→ Task objective: The expected result is every line of the records, printed exactly.

= = = = = = =

Computed values

At the one-shot HSE06 on r2SCAN+rVV10 orbitals and geometries level, a free-standing (100) film of 6 cation layers cut from body-centred tetragonal (P42/mnm) ZnO (indexed on a 5.5 × 5.5 × 3.3 Å cell, bare) (remark: this method missed its lab check; the k-mesh can miss a band edge) shows a depth of the bulk valence band maximum below the average of the two surface vacuum levels of 7.17 eV.

According to r2SCAN on HSE06 geometries, a vacancy of Si in ZrSiO4 (I41/amd) (charge -1, spin 1/2, about C1 symmetry, nucleus: O with 2 Zr at 1.95 to 1.96 Å, 2.52 Å from the atom with the most spin) (remark: the state is in doubt; in a test radical the isotropic part was over 25% off the all-electron value) has an isotropic ¹⁷O hyperfine constant A_iso of -18.7 MHz and an anisotropic ¹⁷O hyperfine coupling constant b (A∥ = a + 2b) of -5.89 MHz.

According to r2SCAN+rVV10//rev-vdW-DF2, the elementary step MoO(CH2CHCH2)* + * → MoO* + CH2CHCH2* on Mo(110) (remark: this method puts whole depositions too far uphill) has a ΔE of reaction with adsorbates at infinite separation of 0.42 eV.

At the PBEsol (partly with r2SCAN force constants) + T-matrix and Boltzmann transport level, interstitial Fe in C (Fd-3m) (charge +1, 1 unpaired electron, no free-carrier scattering, 1e20 defects/cm³) (remark: the same calculation in r2SCAN missed its lab check on dopants that give free carriers; leaves out scattering by the defect's spin or reorientation; from a small supercell, whose images affect the defect strongly) shows an average inverse relaxation time for phonon-defect scattering at 4 THz of 3.3 ns⁻¹, an average inverse relaxation time for phonon-defect scattering at 6 THz of 38 ns⁻¹, an average inverse relaxation time for phonon-defect scattering at 8 THz of 480 ns⁻¹, an average inverse relaxation time for phonon-defect scattering at 12 THz of 180 ns⁻¹, an average inverse relaxation time for phonon-defect scattering at 16 THz of 220 ns⁻¹ and an average inverse relaxation time for phonon-defect scattering at 24 THz of 200 ns⁻¹.

At the ωB97M-V//ωB97X-D3(BJ) level, gaseous InCl3(PH3) (name: trichloro(phosphine)indium) shows a contribution of chlorine 3p atomic orbitals to the molecular orbital that loses an electron on vertical ionization of 68 %, a contribution of phosphorus 3p atomic orbitals to the molecular orbital that loses an electron on vertical ionization of 23 %, a contribution of phosphorus 3s atomic orbitals to the molecular orbital that loses an electron on vertical ionization of 5 % and a √⟨r²⟩ of the orbital emptied upon vertical ionization of 2.6 Å.

At the r2SCAN with semicore states level, an O atom (bonded to 1 In and 2 Ga at 1.85 to 2.08 Å) (the lower in coupling of 2 such) in amorphous multicomponent oxide with In, Ga and Zn cations in a mole ratio of 1:4:1 (defect-free, quenched sample 2) (remark: such values missed their lab check; a learned potential made the glass) shows a C_Q(¹⁷O) of 5.87 MHz.

At the PBE0-D3(BJ) level, the gas-phase reaction ZnH(NEtMe) → ZnH2 + MeN=CHMe shows a magnitude of the imaginary frequency at the transition state of 719 cm-1, a transition-state C-H bond length (bond being broken) of 1.637 Å, a transition-state Zn-N bond length (bond being broken) of 2.048 Å and a TS Zn-H bond distance (bond being made) of 1.682 Å.

According to r²SCAN, interstitial Ta in HfO2 (Pca21) (in the lowest form on its migration path) (remark: depends on the cell's size; a rival form or path lies close; the supercell may bias an open shell's anisotropy; not checked against measurements) has a lowest principal elastic dipole moment at charge +2 and EF = Ev (positive sign: defect expands the lattice) of 19.9 eV, a median eigenvalue of Pij for q = +2 and EF = Ev (positive = lattice expansion) of 26.8 eV and a maximum eigenvalue of the elastic dipole tensor Pij for q = +2 and EF = E_VBM (positive = expansive) of 30.0 eV.

At the r2SCAN+rVV10 level, a freestanding (111)-oriented Hf0.5Zr0.5O2 thin film 8 cation layers thick, cut from the ferroelectric orthorhombic Pca2_1 phase (polar axis c, Hf and Zr in alternate planes, with 1 × (F⁻ added on the positive face and O replaced by F on the negative face) per 45 Å² cell) (remark: not checked against measurements; the k-mesh can miss a band edge) shows a χ (bulk CBM, P⁺ surface) of 3.22 eV and a bulk-based EA of the negatively polarized surface of 2.51 eV.

According to optB88-vdW//r2SCAN+rVV10, the reaction Si-H* + SiMe3(NMe2) → Si-NMe2* + SiHMe3 (SiMe3(NMe2) = (dimethylamino)trimethylsilane) on 2×1 reconstruction of the Si0.5Ge0.5 (100) surface terminated with one hydrogen per dimerized atom (1.22 nm² cell) (remark: not checked against measurements; one random arrangement of the alloy) has a reaction energy with the products still adsorbed, referenced to the separated reactants of -0.55 eV, a reaction energy from the separated reactants to the separated products of -0.17 eV and a product desorption energy of 0.38 eV.

According to PBEsol ΔSCF on r2SCAN+rVV10 geometries, a surface O atom (bonded to H and 2 Al, and to Ru of the adsorbate; donating 2 H bonds to O; level with the adsorbate-free surface's top heavy atom; one of 2 alike) beside the adsorbed product of the step O-H* + Ru(EtCp)2 → O-Ru(EtCp)* + EtCpH on hydroxylated α-Al2O3(0001), with 15.3 bridging OH per nm² (coverage 0.73 per nm²) (remark: its lab check passed, but had no case like this; the product may have lower forms) has an O 1s core ionization energy (relative to the vacuum level of the surface with no adsorbate, calibrated using one experimental peak) of 535.62 eV and an O 1s BE shift from the substrate signal of 1.28 eV.

According to r2SCAN on r2SCAN+rVV10 geometries, a C atom (bonded to H and 2 O, and to Si of the surface) of intact adsorbed HCOOH on clean (100) surface of silicon with p(2×2) ordering of buckled dimers (coverage 0.85 per nm²) (remark: at best metastable, as a reacted form is lower) has a Bader charge on C in the ground state of 0.46 e, a final-state Bader charge of C, including the core-hole charge of -0.24 e and a number of electrons gained by the adsorbate on core-hole formation from Bader analysis, which overestimates the charge transfer of 0.42.

At the ωB97M(2)//PBE0-D3(BJ) level, the gas-phase reaction La(NHMe)3 → LaH(NHMe)2 + HN=CH2 (remark: not checked against measurements) shows a reaction enthalpy at 298 K of 203.2 kJ mol⁻¹.

At the PW6B95-D3(BJ)//ωB97X-D3(BJ) level, the gas-phase protolysis NbCl5 + (CH3)2NNH2 → Nb(CH3N(CH3)NH)Cl4 + HCl (remark: the same calculation in ωB97M-V missed its lab check on activation energies) shows an activation enthalpy at 298 K relative to the separated reactants on the singlet surface of -18.1 kJ mol⁻¹.

At the RPBE ΔSCF on r2SCAN+rVV10 geometries level, an F atom (bonded to Mo, and to Rh of the surface; one of 4 alike) of intact adsorbed MoF6 on bare Rh(111) surface (coverage 1.01 per nm²) (remark: its lab check passed, but had no case like this) shows a BE(F 1s) relative to the Fermi edge with single-line experimental calibration of 683.08 eV.

At the HSE06 level, three-coordinated Ge defect (2 × Ge, 1 × O neighbors) near the interface of Ge(001) with SiO2 (0.6 Å into the Ge from interface 1, total charge 0, reaction: Ge• + H2O → Ge-OH + H) (remark: one path at one site in one model; the bonds that change differ from those named; the released atom ends up bonded, not free; an end point may not be fully relaxed; not checked against measurements) shows a relative energy of the transition state (zero: separated neutral dangling bond and H2O gas molecule) of 1.11 eV and a relative energy of the final state (zero: separated neutral dangling bond and H2O gas molecule) of 0.83 eV.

= = = = = = =

→ Written response:
Computed values

At the one-shot HSE06 on r2SCAN+rVV10 orbitals and geometries level, a free-standing (100) film of 6 cation layers cut from body-centred tetragonal (P42/mnm) ZnO (indexed on a 5.5 × 5.5 × 3.3 Å cell, bare) (remark: this method missed its lab check; the k-mesh can miss a band edge) shows a depth of the bulk valence band maximum below the average of the two surface vacuum levels of 7.17 eV.

According to r2SCAN on HSE06 geometries, a vacancy of Si in ZrSiO4 (I41/amd) (charge -1, spin 1/2, about C1 symmetry, nucleus: O with 2 Zr at 1.95 to 1.96 Å, 2.52 Å from the atom with the most spin) (remark: the state is in doubt; in a test radical the isotropic part was over 25% off the all-electron value) has an isotropic ¹⁷O hyperfine constant A_iso of -18.7 MHz and an anisotropic ¹⁷O hyperfine coupling constant b (A∥ = a + 2b) of -5.89 MHz.

According to r2SCAN+rVV10//rev-vdW-DF2, the elementary step MoO(CH2CHCH2)* + * → MoO* + CH2CHCH2* on Mo(110) (remark: this method puts whole depositions too far uphill) has a ΔE of reaction with adsorbates at infinite separation of 0.42 eV.

At the PBEsol (partly with r2SCAN force constants) + T-matrix and Boltzmann transport level, interstitial Fe in C (Fd-3m) (charge +1, 1 unpaired electron, no free-carrier scattering, 1e20 defects/cm³) (remark: the same calculation in r2SCAN missed its lab check on dopants that give free carriers; leaves out scattering by the defect's spin or reorientation; from a small supercell, whose images affect the defect strongly) shows an average inverse relaxation time for phonon-defect scattering at 4 THz of 3.3 ns⁻¹, an average inverse relaxation time for phonon-defect scattering at 6 THz of 38 ns⁻¹, an average inverse relaxation time for phonon-defect scattering at 8 THz of 480 ns⁻¹, an average inverse relaxation time for phonon-defect scattering at 12 THz of 180 ns⁻¹, an average inverse relaxation time for phonon-defect scattering at 16 THz of 220 ns⁻¹ and an average inverse relaxation time for phonon-defect scattering at 24 THz of 200 ns⁻¹.

At the ωB97M-V//ωB97X-D3(BJ) level, gaseous InCl3(PH3) (name: trichloro(phosphine)indium) shows a contribution of chlorine 3p atomic orbitals to the molecular orbital that loses an electron on vertical ionization of 68 %, a contribution of phosphorus 3p atomic orbitals to the molecular orbital that loses an electron on vertical ionization of 23 %, a contribution of phosphorus 3s atomic orbitals to the molecular orbital that loses an electron on vertical ionization of 5 % and a √⟨r²⟩ of the orbital emptied upon vertical ionization of 2.6 Å.

At the r2SCAN with semicore states level, an O atom (bonded to 1 In and 2 Ga at 1.85 to 2.08 Å) (the lower in coupling of 2 such) in amorphous multicomponent oxide with In, Ga and Zn cations in a mole ratio of 1:4:1 (defect-free, quenched sample 2) (remark: such values missed their lab check; a learned potential made the glass) shows a C_Q(¹⁷O) of 5.87 MHz.

At the PBE0-D3(BJ) level, the gas-phase reaction ZnH(NEtMe) → ZnH2 + MeN=CHMe shows a magnitude of the imaginary frequency at the transition state of 719 cm-1, a transition-state C-H bond length (bond being broken) of 1.637 Å, a transition-state Zn-N bond length (bond being broken) of 2.048 Å and a TS Zn-H bond distance (bond being made) of 1.682 Å.

According to r²SCAN, interstitial Ta in HfO2 (Pca21) (in the lowest form on its migration path) (remark: depends on the cell's size; a rival form or path lies close; the supercell may bias an open shell's anisotropy; not checked against measurements) has a lowest principal elastic dipole moment at charge +2 and EF = Ev (positive sign: defect expands the lattice) of 19.9 eV, a median eigenvalue of Pij for q = +2 and EF = Ev (positive = lattice expansion) of 26.8 eV and a maximum eigenvalue of the elastic dipole tensor Pij for q = +2 and EF = E_VBM (positive = expansive) of 30.0 eV.

At the r2SCAN+rVV10 level, a freestanding (111)-oriented Hf0.5Zr0.5O2 thin film 8 cation layers thick, cut from the ferroelectric orthorhombic Pca2_1 phase (polar axis c, Hf and Zr in alternate planes, with 1 × (F⁻ added on the positive face and O replaced by F on the negative face) per 45 Å² cell) (remark: not checked against measurements; the k-mesh can miss a band edge) shows a χ (bulk CBM, P⁺ surface) of 3.22 eV and a bulk-based EA of the negatively polarized surface of 2.51 eV.

According to optB88-vdW//r2SCAN+rVV10, the reaction Si-H* + SiMe3(NMe2) → Si-NMe2* + SiHMe3 (SiMe3(NMe2) = (dimethylamino)trimethylsilane) on 2×1 reconstruction of the Si0.5Ge0.5 (100) surface terminated with one hydrogen per dimerized atom (1.22 nm² cell) (remark: not checked against measurements; one random arrangement of the alloy) has a reaction energy with the products still adsorbed, referenced to the separated reactants of -0.55 eV, a reaction energy from the separated reactants to the separated products of -0.17 eV and a product desorption energy of 0.38 eV.

According to PBEsol ΔSCF on r2SCAN+rVV10 geometries, a surface O atom (bonded to H and 2 Al, and to Ru of the adsorbate; donating 2 H bonds to O; level with the adsorbate-free surface's top heavy atom; one of 2 alike) beside the adsorbed product of the step O-H* + Ru(EtCp)2 → O-Ru(EtCp)* + EtCpH on hydroxylated α-Al2O3(0001), with 15.3 bridging OH per nm² (coverage 0.73 per nm²) (remark: its lab check passed, but had no case like this; the product may have lower forms) has an O 1s core ionization energy (relative to the vacuum level of the surface with no adsorbate, calibrated using one experimental peak) of 535.62 eV and an O 1s BE shift from the substrate signal of 1.28 eV.

According to r2SCAN on r2SCAN+rVV10 geometries, a C atom (bonded to H and 2 O, and to Si of the surface) of intact adsorbed HCOOH on clean (100) surface of silicon with p(2×2) ordering of buckled dimers (coverage 0.85 per nm²) (remark: at best metastable, as a reacted form is lower) has a Bader charge on C in the ground state of 0.46 e, a final-state Bader charge of C, including the core-hole charge of -0.24 e and a number of electrons gained by the adsorbate on core-hole formation from Bader analysis, which overestimates the charge transfer of 0.42.

At the ωB97M(2)//PBE0-D3(BJ) level, the gas-phase reaction La(NHMe)3 → LaH(NHMe)2 + HN=CH2 (remark: not checked against measurements) shows a reaction enthalpy at 298 K of 203.2 kJ mol⁻¹.

At the PW6B95-D3(BJ)//ωB97X-D3(BJ) level, the gas-phase protolysis NbCl5 + (CH3)2NNH2 → Nb(CH3N(CH3)NH)Cl4 + HCl (remark: the same calculation in ωB97M-V missed its lab check on activation energies) shows an activation enthalpy at 298 K relative to the separated reactants on the singlet surface of -18.1 kJ mol⁻¹.

At the RPBE ΔSCF on r2SCAN+rVV10 geometries level, an F atom (bonded to Mo, and to Rh of the surface; one of 4 alike) of intact adsorbed MoF6 on bare Rh(111) surface (coverage 1.01 per nm²) (remark: its lab check passed, but had no case like this) shows a BE(F 1s) relative to the Fermi edge with single-line experimental calibration of 683.08 eV.

At the HSE06 level, three-coordinated Ge defect (2 × Ge, 1 × O neighbors) near the interface of Ge(001) with SiO2 (0.6 Å into the Ge from interface 1, total charge 0, reaction: Ge• + H2O → Ge-OH + H) (remark: one path at one site in one model; the bonds that change differ from those named; the released atom ends up bonded, not free; an end point may not be fully relaxed; not checked against measurements) shows a relative energy of the transition state (zero: separated neutral dangling bond and H2O gas molecule) of 1.11 eV and a relative energy of the final state (zero: separated neutral dangling bond and H2O gas molecule) of 0.83 eV.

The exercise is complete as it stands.